= TRY IT =
Please copy every line from the following entries in which the word "structures" appears.

Saved data entries
Relaxed structures from a DFT study of Be on Ga's site at the perfect screw dislocation in GaP (F-43m)

They can include metastable forms and reference structures, such as a clean host or a free molecule. Learned potentials proposed many of the starting structures, and made any amorphous part.

The defect in the dipole's cell (BeGa287P288), relaxed in r2SCAN:
576
Lattice="20.4179 -18.8984 1.9269 19.8643 18.8984 -1.9277 0 0 15.4207" pbc="T T T"
Ga 28.949 9.831 -0.941
P 13.309 8.988 -0.717
P 26.707 9.094 -0.732
Ga 13.304 6.629 -0.646
Ga 15.531 9.795 -0.576
Ga 22.234 9.864 -0.55
Ga 24.45 13.034 -0.578
P 17.796 5.891 -0.483
P 24.487 5.941 -0.544
Ga 20.019 6.697 -0.468
P 20.008 9.059 -0.511
P 15.527 12.157 -0.547
P 22.223 12.227 -0.492
Ga 17.749 12.961 -0.46
Ga 17.826 3.532 -0.34
P 17.728 15.32 -0.318
Ga 19.938 16.138 -0.291
Ga 39.138 0.385 0.013
P 19.863 18.494 -0.037
Ga 5.56 0.46 0.095
Ga 28.874 0.519 0.207
P 24.707 -3.512 0.377
Ga 13.575 -2.843 0.369
P 5.472 2.807 0.369
Ga 34.58 3.46 0.402
Ga 26.935 -2.699 0.466
P 32.364 2.621 0.554
Ga 7.697 3.558 0.608
Ga 11.35 -6.055 0.742
P 11.393 -3.735 0.661
P 7.699 5.929 0.711
P 29.223 -6.672 0.811
Ga 30.089 6.671 0.856
P 9.938 9.041 0.949
P 30.086 9.039 0.939
Ga 9.931 6.675 1.028
P 9.089 -6.704 1.07
Ga 31.442 -5.892 1.151
P 31.419 -3.5 1.239
Ga 27.847 3.665 1.234
P 27.832 5.997 1.164
Ga 12.177 9.789 1.165
Ga 25.593 9.88 1.235
P 12.236 2.681 1.295
P 14.438 5.86 1.325
P 25.591 12.249 1.304
Ga 6.765 -2.663 1.449
Ga 16.663 6.661 1.422
Ga 23.37 6.725 1.392
P 16.654 9.024 1.369
P 23.361 9.088 1.362
Ga 18.879 9.827 1.417
Ga 14.403 12.939 1.371
P 4.553 -3.499 1.516
Ga 33.667 -2.798 1.515
P 10.301 -0.552 1.503
P 25.637 2.796 1.519
Ga 14.452 3.497 1.471
P 21.144 5.919 1.467
P 18.867 12.188 1.464
Ga 21.089 12.996 1.459
P 18.952 2.743 1.623
Ga 21.168 3.557 1.607
P 21.056 15.355 1.611
P 33.52 -0.45 1.81
Ga 12.439 0.355 1.846
Ga 25.598 0.425 1.832
P 23.414 -0.379 1.913
Ga 2.19 0.421 1.921
Ga 19.032 0.389 1.901
Ga 35.763 0.354 1.92
P 16.825 -0.432 1.951
P 6.683 -0.324 2.003
P 19.22 -16.157 2.199
Ga 21.433 -15.339 2.215
P 21.338 -3.545 2.204
Ga 16.886 -2.791 2.192
Ga 23.554 -2.727 2.243
P 14.673 -3.605 2.316
P 35.726 2.703 2.289
Ga 4.357 3.587 2.309
P 21.413 -12.977 2.351
Ga 16.931 -12.255 2.394
Ga 23.635 -12.172 2.424
P 16.931 -9.888 2.447
Ga 19.154 -9.079 2.399
P 19.147 -6.715 2.351
Ga 14.683 -5.966 2.445
Ga 21.369 -5.905 2.356
P 14.708 -13.064 2.489
P 23.635 -9.808 2.453
P 25.866 -6.637 2.51
P 28.131 -3.481 2.526
Ga 10.195 -2.802 2.499
Ga 25.861 -8.999 2.582
P 8.822 2.887 2.622
Ga 31.23 3.484 2.607
Ga 12.459 -9.114 2.651
P 12.461 -6.756 2.667
Ga 28.107 -5.856 2.685
P 31.224 5.858 2.722
Ga 28.898 0.556 2.834
Ga 8.741 0.565 2.894
Ga 28.954 9.847 2.915
P 11.077 5.873 3.022
P 32.599 -6.753 3.074
Ga 7.965 -5.865 3.057
P 28.974 2.878 3.119
Ga 11.075 3.501 3.12
Ga 26.718 6.733 3.141
P 13.297 9.02 3.142
P 26.715 9.096 3.136
P 7.986 -3.487 3.217
Ga 30.346 -2.794 3.243
Ga 13.306 6.654 3.212
P 24.49 5.947 3.314
P 20.006 9.052 3.342
Ga 15.527 9.805 3.281
Ga 22.232 9.857 3.305
P 15.518 12.167 3.316
Ga 24.449 13.025 3.271
P 34.809 -3.601 3.426
Ga 24.513 3.586 3.436
P 17.79 5.88 3.371
Ga 20.014 6.69 3.385
P 22.223 12.22 3.36
Ga 17.741 12.968 3.399
Ga 37.022 -2.79 3.55
Ga 3.404 -2.724 3.501
P 15.59 2.704 3.456
Ga 17.813 3.518 3.516
P 17.712 15.328 3.544
P 22.295 2.777 3.552
Ga 19.925 16.144 3.571
P 26.837 -0.325 3.743
P 3.259 -0.377 3.832
P 20.154 -0.404 3.85
P 36.96 -0.433 3.793
Ga 15.631 0.357 3.82
Ga 22.348 0.422 3.823
Ga 39.162 0.385 3.843
P 19.837 18.499 3.84
P 13.383 -0.458 3.919
Ga 32.587 0.349 3.898
Ga 5.441 0.427 3.917
P 22.561 -16.122 4.12
P 18.011 -3.579 4.131
Ga 20.223 -2.76 4.105
Ga 18.082 -15.384 4.156
P 24.699 -3.497 4.229
Ga 13.524 -2.809 4.223
P 30.447 -0.551 4.247
P 5.483 2.799 4.227
P 18.064 -13.02 4.302
Ga 20.286 -12.208 4.286
P 20.282 -9.844 4.328
P 22.501 -6.671 4.307
Ga 18.031 -5.941 4.274
Ga 26.915 -2.663 4.3
Ga 34.594 3.488 4.28
P 24.757 -12.952 4.357
Ga 15.813 -9.112 4.391
Ga 22.507 -9.036 4.365
P 15.811 -6.749 4.357
Ga 24.728 -5.862 4.396
P 32.379 2.675 4.448
Ga 13.591 -12.275 4.459
Ga 26.981 -12.164 4.528
P 13.592 -9.914 4.532
P 26.983 -9.806 4.532
P 11.278 -3.51 4.497
Ga 7.686 3.674 4.505
Ga 11.301 -5.907 4.59
P 7.682 6.005 4.58
P 29.23 -6.697 4.671
Ga 30.081 6.663 4.712
Ga 29.22 -9.056 4.753
P 30.082 9.032 4.789
P 9.94 9.051 4.808
P 9.082 -6.68 4.931
Ga 9.935 6.688 4.883
Ga 31.492 -6.048 5.001
P 27.847 5.921 5.031
P 31.536 -3.732 5.082
Ga 27.856 3.547 5.135
Ga 12.177 9.796 5.054
Ga 25.583 9.886 5.089
P 12.224 2.632 5.18
P 14.432 5.842 5.177
Ga 23.365 6.721 5.248
P 16.654 9.017 5.22
P 23.357 9.084 5.218
P 25.576 12.245 5.163
Ga 14.4 12.943 5.246
Ga 6.785 -2.7 5.277
Ga 14.445 3.472 5.334
P 21.14 5.919 5.322
Ga 16.658 6.653 5.276
Ga 18.88 9.825 5.269
P 18.872 12.188 5.314
Ga 21.095 12.998 5.31
P 4.56 -3.514 5.363
Ga 33.72 -2.838 5.379
P 25.625 2.804 5.376
Ga 8.713 0.523 5.513
P 18.951 2.743 5.474
Ga 21.167 3.56 5.458
P 21.068 15.36 5.459
P 33.775 -0.486 5.711
P 16.822 -0.439 5.747
Ga 19.019 0.386 5.726
Ga 25.721 0.456 5.656
P 6.575 -0.373 5.79
P 23.497 -0.364 5.766
Ga 2.181 0.421 5.811
Ga 35.927 0.356 5.789
Ga 12.35 0.319 5.915
Ga 16.878 -2.795 6.032
P 19.222 -16.159 6.05
Ga 21.435 -15.343 6.066
P 14.667 -3.612 6.139
P 21.35 -3.536 6.066
Ga 23.568 -2.714 6.107
P 35.755 2.7 6.143
Ga 4.353 3.586 6.15
P 21.415 -12.982 6.204
P 19.153 -6.709 6.211
Ga 21.376 -5.899 6.215
Ga 16.94 -12.244 6.254
Ga 23.637 -12.174 6.279
P 16.936 -9.879 6.308
P 23.631 -9.813 6.307
Ga 19.159 -9.073 6.257
Ga 14.68 -5.973 6.285
P 14.717 -13.045 6.357
Ga 25.86 -9.02 6.432
P 25.855 -6.658 6.36
P 28.091 -3.511 6.351
P 8.818 2.763 6.412
Ga 12.455 -9.119 6.474
P 12.453 -6.756 6.463
Ga 28.087 -5.872 6.529
Ga 31.191 3.489 6.508
Ga 10.195 -2.895 6.566
P 30.444 -0.57 6.557
P 31.209 5.862 6.584
Ga 28.95 9.829 6.772
Ga 7.946 -5.879 6.925
Ga 30.344 -2.891 6.893
P 10.288 -0.57 6.908
Ga 11.036 3.501 6.949
P 11.064 5.867 6.872
P 32.594 -6.746 6.992
P 28.97 2.754 7.045
Ga 26.711 6.74 6.97
P 13.309 8.986 6.995
P 26.707 9.094 6.979
P 7.947 -3.514 7.104
Ga 13.304 6.628 7.065
Ga 15.532 9.792 7.136
Ga 24.451 13.033 7.133
P 17.796 5.89 7.227
P 24.488 5.941 7.167
Ga 20.019 6.697 7.242
P 20.008 9.058 7.199
Ga 22.234 9.864 7.16
P 15.53 12.152 7.17
P 22.224 12.227 7.218
P 34.799 -3.6 7.328
Ga 3.418 -2.716 7.349
P 15.615 2.71 7.317
Ga 24.508 3.579 7.309
Ga 17.749 12.961 7.252
Ga 37.009 -2.789 7.424
P 22.287 2.776 7.405
Ga 17.826 3.532 7.37
P 17.728 15.318 7.395
Ga 19.937 16.137 7.421
Ga 32.516 0.288 7.598
P 3.344 -0.366 7.691
P 20.13 -0.4 7.693
P 26.734 -0.372 7.67
P 36.94 -0.439 7.726
Ga 15.79 0.367 7.671
Ga 22.342 0.419 7.651
Ga 39.135 0.383 7.736
P 19.867 18.492 7.679
P 13.64 -0.485 7.756
Ga 5.56 0.46 7.806
P 22.554 -16.12 7.981
Ga 18.096 -15.375 8.014
P 17.995 -3.573 7.984
Ga 20.21 -2.756 7.956
Ga 28.88 0.515 7.967
Ga 20.292 -12.206 8.141
Ga 18.022 -5.936 8.128
P 24.71 -3.511 8.088
Ga 13.575 -2.843 8.08
P 5.472 2.807 8.08
Ga 34.582 3.459 8.126
P 18.072 -13.015 8.157
P 24.759 -12.95 8.216
P 20.285 -9.844 8.183
Ga 15.804 -9.106 8.248
Ga 22.509 -9.037 8.221
P 15.798 -6.741 8.214
P 22.503 -6.676 8.164
Ga 26.939 -2.697 8.186
Ga 13.579 -12.26 8.322
Ga 24.729 -5.87 8.251
P 32.367 2.621 8.281
Ga 7.697 3.558 8.319
Ga 26.978 -12.144 8.413
P 13.573 -9.889 8.388
P 26.985 -9.788 8.401
P 11.393 -3.736 8.372
P 7.699 5.929 8.422
P 29.224 -6.671 8.523
Ga 11.35 -6.056 8.453
Ga 29.226 -9.039 8.612
Ga 30.089 6.668 8.582
Ga 9.93 6.675 8.739
P 9.938 9.041 8.66
P 30.086 9.038 8.653
P 9.09 -6.706 8.781
Ga 31.443 -5.891 8.865
P 27.831 5.997 8.876
Ga 12.178 9.79 8.875
Ga 25.593 9.881 8.946
P 31.424 -3.504 8.959
P 12.236 2.681 9.005
Ga 27.845 3.665 8.953
P 14.438 5.859 9.036
P 25.591 12.249 9.015
Ga 16.663 6.66 9.133
Ga 23.37 6.725 9.102
P 16.655 9.021 9.081
P 23.361 9.088 9.072
Ga 18.88 9.826 9.127
Ga 14.402 12.946 9.082
P 4.553 -3.5 9.226
Ga 33.661 -2.753 9.243
Ga 6.766 -2.663 9.159
P 10.301 -0.552 9.213
P 25.637 2.795 9.232
Ga 14.452 3.496 9.181
P 21.144 5.919 9.177
P 18.869 12.187 9.174
Ga 21.09 12.995 9.169
P 18.952 2.743 9.333
Ga 21.168 3.557 9.317
P 21.057 15.354 9.322
P 23.422 -0.377 9.627
Ga 2.192 0.421 9.633
Ga 12.439 0.355 9.556
Ga 19.031 0.389 9.611
Ga 25.611 0.424 9.55
P 16.825 -0.432 9.661
P 33.449 -0.437 9.655
P 6.684 -0.324 9.713
Ga 35.701 0.338 9.652
P 19.218 -16.158 9.915
Ga 21.431 -15.339 9.927
P 21.339 -3.545 9.914
Ga 16.886 -2.791 9.902
P 14.673 -3.605 10.026
Ga 23.556 -2.726 9.954
P 35.716 2.694 10.013
Ga 4.357 3.587 10.019
P 21.413 -12.977 10.062
Ga 16.932 -12.255 10.107
Ga 23.635 -12.171 10.135
Ga 19.155 -9.079 10.11
P 19.147 -6.715 10.062
Ga 21.369 -5.905 10.066
P 14.709 -13.065 10.203
P 16.931 -9.888 10.158
P 23.636 -9.806 10.164
P 25.871 -6.633 10.221
Ga 14.683 -5.966 10.156
P 28.146 -3.467 10.236
Ga 10.195 -2.802 10.209
Ga 25.862 -8.996 10.293
P 8.823 2.887 10.332
Ga 12.459 -9.115 10.364
P 12.461 -6.756 10.378
Ga 28.112 -5.842 10.395
Ga 31.248 3.458 10.369
P 31.227 5.842 10.44
Ga 28.942 0.546 10.59
Ga 8.741 0.565 10.605
Ga 28.954 9.848 10.628
P 11.077 5.874 10.732
P 32.6 -6.754 10.786
Ga 7.965 -5.865 10.767
P 28.974 2.876 10.832
Ga 11.075 3.501 10.831
P 26.714 9.096 10.847
P 7.986 -3.487 10.927
Ga 13.306 6.654 10.923
Ga 26.717 6.733 10.853
P 13.298 9.021 10.853
Ga 30.365 -2.739 10.958
P 24.489 5.947 11.025
Ga 15.527 9.805 10.991
Ga 22.232 9.857 11.015
P 15.519 12.166 11.023
Ga 24.449 13.025 10.982
P 34.807 -3.599 11.138
Ga 24.512 3.585 11.147
P 17.79 5.879 11.082
Ga 20.014 6.69 11.096
P 20.006 9.051 11.053
P 22.223 12.219 11.071
Ga 17.741 12.969 11.108
Ga 3.405 -2.724 11.211
P 15.589 2.704 11.166
Ga 17.813 3.517 11.226
Ga 37.016 -2.786 11.26
P 22.294 2.777 11.262
P 17.713 15.328 11.252
Ga 19.925 16.143 11.281
P 3.262 -0.377 11.542
P 36.953 -0.432 11.503
P 26.857 -0.324 11.461
Ga 15.63 0.357 11.53
Ga 22.348 0.421 11.532
P 19.84 18.499 11.544
P 13.383 -0.458 11.63
P 20.154 -0.404 11.559
Be 32.569 0.344 11.643
Ga 5.443 0.428 11.627
Ga 39.152 0.384 11.552
P 22.561 -16.122 11.831
P 18.01 -3.58 11.842
Ga 20.223 -2.761 11.815
Ga 18.068 -15.391 11.871
P 24.702 -3.497 11.939
Ga 13.524 -2.809 11.934
P 30.59 -0.5 11.918
P 5.484 2.799 11.937
P 18.061 -13.025 12.014
Ga 20.283 -12.211 11.998
P 20.281 -9.846 12.039
P 22.502 -6.672 12.017
Ga 18.03 -5.941 11.984
Ga 26.92 -2.662 12.008
Ga 34.542 3.458 11.997
P 24.757 -12.952 12.067
Ga 15.812 -9.114 12.102
Ga 22.506 -9.036 12.075
P 15.811 -6.751 12.068
Ga 24.729 -5.861 12.105
Ga 13.589 -12.279 12.176
Ga 26.982 -12.163 12.238
P 13.592 -9.917 12.243
P 26.984 -9.805 12.242
P 11.278 -3.51 12.207
P 32.375 2.543 12.161
Ga 7.687 3.675 12.214
Ga 11.3 -5.907 12.301
P 7.683 6.006 12.29
P 29.231 -6.693 12.379
Ga 30.085 6.659 12.423
Ga 29.22 -9.052 12.462
P 30.082 9.03 12.5
P 9.941 9.053 12.517
P 9.081 -6.679 12.642
Ga 9.935 6.689 12.593
Ga 31.491 -6.037 12.708
P 27.848 5.92 12.741
P 31.543 -3.724 12.782
Ga 27.856 3.545 12.842
Ga 12.177 9.799 12.763
Ga 25.582 9.886 12.8
P 12.224 2.633 12.89
P 14.432 5.842 12.887
P 16.654 9.018 12.93
P 23.356 9.084 12.928
P 25.575 12.245 12.874
Ga 14.399 12.95 12.946
Ga 6.785 -2.7 12.988
Ga 14.445 3.472 13.044
P 21.14 5.919 13.032
Ga 16.658 6.653 12.986
Ga 23.364 6.721 12.959
Ga 18.88 9.825 12.98
P 18.872 12.188 13.024
Ga 21.095 12.998 13.021
P 4.56 -3.514 13.073
Ga 33.711 -2.779 13.072
P 25.624 2.803 13.087
Ga 8.713 0.523 13.223
P 18.95 2.743 13.184
Ga 21.166 3.56 13.168
P 21.068 15.36 13.169
P 33.714 -0.422 13.283
Ga 19.017 0.386 13.435
Ga 25.719 0.455 13.361
P 6.576 -0.373 13.501
P 16.821 -0.44 13.457
P 23.496 -0.364 13.474
Ga 35.876 0.347 13.484
Ga 2.183 0.421 13.519
Ga 12.351 0.319 13.626
Ga 16.878 -2.795 13.742
P 19.219 -16.16 13.761
Ga 21.431 -15.345 13.776
P 14.666 -3.613 13.849
P 21.35 -3.537 13.776
Ga 23.567 -2.715 13.814
P 35.75 2.698 13.849
P 21.414 -12.983 13.915
P 19.151 -6.711 13.922
Ga 21.375 -5.9 13.925
Ga 4.353 3.586 13.859
Ga 16.929 -12.254 13.964
Ga 23.636 -12.174 13.989
P 16.932 -9.886 14.018
P 23.631 -9.813 14.017
Ga 19.156 -9.076 13.967
Ga 14.68 -5.974 13.996
P 14.709 -13.064 14.069
Ga 25.86 -9.02 14.142
P 25.855 -6.658 14.069
P 28.093 -3.511 14.058
P 8.818 2.763 14.122
Ga 12.454 -9.12 14.185
P 12.453 -6.757 14.173
Ga 28.087 -5.872 14.237
P 30.441 -0.562 14.219
Ga 31.22 3.465 14.156
Ga 10.195 -2.895 14.277
P 31.211 5.847 14.29
Ga 7.945 -5.877 14.635
Ga 30.345 -2.878 14.582
P 10.288 -0.569 14.618
P 11.064 5.868 14.582
P 32.593 -6.742 14.698
P 28.982 2.764 14.749
Ga 11.036 3.501 14.66
Ga 26.71 6.739 14.678
P 7.947 -3.513 14.814
P 34.798 -3.59 15.011
P 15.615 2.71 15.027
Ga 24.506 3.58 15.017
Ga 37.01 -2.789 15.13
Ga 3.418 -2.716 15.059
P 22.285 2.776 15.115
Ga 32.511 0.306 15.197
P 3.343 -0.366 15.401
P 20.127 -0.4 15.402
P 26.727 -0.373 15.377
P 36.942 -0.437 15.407
Ga 15.79 0.367 15.381
Ga 22.338 0.419 15.357
P 13.64 -0.485 15.467
P 22.555 -16.12 15.689
Ga 18.088 -15.376 15.722
P 17.994 -3.574 15.694
Ga 20.21 -2.757 15.665
Ga 20.29 -12.207 15.85
Ga 18.021 -5.937 15.838
P 18.071 -13.016 15.867
P 24.759 -12.95 15.925
P 20.284 -9.845 15.893
Ga 22.508 -9.038 15.931
P 15.798 -6.742 15.924
P 22.502 -6.677 15.874
Ga 13.574 -12.263 16.026
Ga 15.803 -9.108 15.957
Ga 24.729 -5.872 15.96
Ga 26.979 -12.144 16.123
P 13.572 -9.891 16.098
P 26.985 -9.789 16.111
Ga 29.227 -9.041 16.321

= OUTPUT BELOW =
Relaxed structures from a DFT study of Be on Ga's site at the perfect screw dislocation in GaP (F-43m)
They can include metastable forms and reference structures, such as a clean host or a free molecule. Learned potentials proposed many of the starting structures, and made any amorphous part.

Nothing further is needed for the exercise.